### Assignment
Since only part of the material is needed, please repeat exactly the line that includes "Sr2Te3 & P-1" and every line after it, up to the last.

### Material provided
DFT results

crystal & space group & case & functional & result & lab value \\
\hline
HfNbInC & #186 & (10-11) facet & DFT (r2SCAN) & γ$_{surf}$ 2.02 J m-2 & - \\
Hg₃AsBr₃ & P-3m1, trigonal & - & hybrid DFT (HSE06) & theoretical bandgap 1.51 eV & - \\
Zr5Sn3O & P63/mcm & - & DFT (PBEsol) & net magnetization 0.00 μB/atom & - \\
CeZrF7 & P21 & - & r²SCAN+rVV10 & volumetric mass density 4.04 g/cc; formation energy with respect to competing phases 63 meV/atom; atomisation energy per atom 6.02 eV per atom & - \\
Sr3Sc4O9 & R3 & (02-27) surface & DFT (r2SCAN) & γ$_{surf}$ 1.19 J m-2 & - \\
BaMg$_2$O$_3$ & #36 & - & DFT (r2SCAN) & heat of formation -2.81 eV per atom & - \\
Sr2Te3 & P-1 & - & r²SCAN+rVV10 & mean atomic volume 37.2 Å3/atom & - \\
rutile iridium(IV) oxide & - & - & DFT (r2SCAN) & theoretical bandgap 0.00 eV & band gap 0 eV (rutile, metallic, no gap) \\
Cu2ZrSn & Fm-3m & - & DFT (r2SCAN) & shear modulus G 28 GPa; E-modulus 79 GPa & - \\
Zr$_4$Co$_4$Si$_7$ & #139 & (321) facet, no spin & DFT (r2SCAN) & γ$_{surf}$ 2.28 J m-2 & - \\
Ga$_2$AlN$_3$ & #44 & - & DFT (r2SCAN) & K$_0$ 201 GPa & - \\
RbBS2 & R-3c & - & r²SCAN+rVV10 & K$_0$ 19 GPa & - \\
P$_4$Se$_5$ & #33 & (102) facet & r²SCAN+D4 & γ$_{surf}$ 0.17 J m-2 & - \\
MgB2O4 & I-4 & - & DFT (r2SCAN) & mean atomic volume 8.3 Å3/atom & - \\
CsLi$_2$Sb & #225 & - & derived from AFQMC on cohesion (with the RPA's size correction) & correlation part of the cohesive energy 1.23 eV per atom & - \\
Bi$_2$Sn$_3$Se$_6$ & #166 & - & hybrid DFT (HSE06) & theoretical minimum vertical gap between the valence and conduction bands 0.38 eV; theoretical E$_{gap}$ with SO coupling 0.00 eV & - \\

### Finished task
Sr2Te3 & P-1 & - & r²SCAN+rVV10 & mean atomic volume 37.2 Å3/atom & - \\
rutile iridium(IV) oxide & - & - & DFT (r2SCAN) & theoretical bandgap 0.00 eV & band gap 0 eV (rutile, metallic, no gap) \\
Cu2ZrSn & Fm-3m & - & DFT (r2SCAN) & shear modulus G 28 GPa; E-modulus 79 GPa & - \\
Zr$_4$Co$_4$Si$_7$ & #139 & (321) facet, no spin & DFT (r2SCAN) & γ$_{surf}$ 2.28 J m-2 & - \\
Ga$_2$AlN$_3$ & #44 & - & DFT (r2SCAN) & K$_0$ 201 GPa & - \\
RbBS2 & R-3c & - & r²SCAN+rVV10 & K$_0$ 19 GPa & - \\
P$_4$Se$_5$ & #33 & (102) facet & r²SCAN+D4 & γ$_{surf}$ 0.17 J m-2 & - \\
MgB2O4 & I-4 & - & DFT (r2SCAN) & mean atomic volume 8.3 Å3/atom & - \\
CsLi$_2$Sb & #225 & - & derived from AFQMC on cohesion (with the RPA's size correction) & correlation part of the cohesive energy 1.23 eV per atom & - \\
Bi$_2$Sn$_3$Se$_6$ & #166 & - & hybrid DFT (HSE06) & theoretical minimum vertical gap between the valence and conduction bands 0.38 eV; theoretical E$_{gap}$ with SO coupling 0.00 eV & - \\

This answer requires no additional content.